▶ **Your instructions**:
In full and without change, transcribe the records below.

▶ **Information**:
——————
Calculated properties

Compound	Space group	Case	Theory	Result
cobalt nickel silicide CoNiSi₄	R3̄m	Ge_Si center (4-fold site), Ge doping level: 25%	AM05	density of states within about 0.4 eV of the Fermi level 0.218 states/eV per atom
hcp cobalt	P6₃/mmc	Au_Co center, Au doping level: 2.78%	PBEsol	lattice constant a 2.472 Å; lattice constant c 3.987 Å; mean distance from the doped site to its 12 nearest neighbours 2.526 Å; change in volume per atom 2.053 %
SrCd₂PSb	P3m1	(112̄0)-oriented surface, film thickness 4.5 Å	PBEsol	ionization energy 4.4 eV
BiSbSe₂Te	R3m	-	PBE	mean electron mass 0.12 m_e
——————
▶ **Expected output**:
Calculated properties

Compound	Space group	Case	Theory	Result
cobalt nickel silicide CoNiSi₄	R3̄m	Ge_Si center (4-fold site), Ge doping level: 25%	AM05	density of states within about 0.4 eV of the Fermi level 0.218 states/eV per atom
hcp cobalt	P6₃/mmc	Au_Co center, Au doping level: 2.78%	PBEsol	lattice constant a 2.472 Å; lattice constant c 3.987 Å; mean distance from the doped site to its 12 nearest neighbours 2.526 Å; change in volume per atom 2.053 %
SrCd₂PSb	P3m1	(112̄0)-oriented surface, film thickness 4.5 Å	PBEsol	ionization energy 4.4 eV
BiSbSe₂Te	R3m	-	PBE	mean electron mass 0.12 m_e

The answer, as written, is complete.